**Your objective**
Copy only what runs from the line containing "Task: estimate the" through the end of the material below, line for line, with both ends included.

**Raw data**
Computed values

Task: estimate the DFT-r2SCAN result for CuNi₂Co (P4/mmm, No. 123).
Answer: largest atomic moment 2.08 μB, magnetisation 0.87 T, size of the spin polarisation at Fermi level 61 % and lead of parallel spins over the best other order 54 meV per magnetic atom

**Exercise answer**
Task: estimate the DFT-r2SCAN result for CuNi₂Co (P4/mmm, No. 123).
Answer: largest atomic moment 2.08 μB, magnetisation 0.87 T, size of the spin polarisation at Fermi level 61 % and lead of parallel spins over the best other order 54 meV per magnetic atom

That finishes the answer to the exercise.